**Task prompt**:
The expected answer is a bare count of the lines in the data below that contain "centroid".
◇ ◇ ◇ ◇
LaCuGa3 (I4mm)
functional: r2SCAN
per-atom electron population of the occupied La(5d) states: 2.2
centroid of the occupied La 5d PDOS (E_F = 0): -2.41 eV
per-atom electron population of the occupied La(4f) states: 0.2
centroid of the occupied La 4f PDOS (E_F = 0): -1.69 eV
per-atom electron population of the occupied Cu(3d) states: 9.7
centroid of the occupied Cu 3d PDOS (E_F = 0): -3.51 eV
◇ ◇ ◇ ◇
**Your response**:
3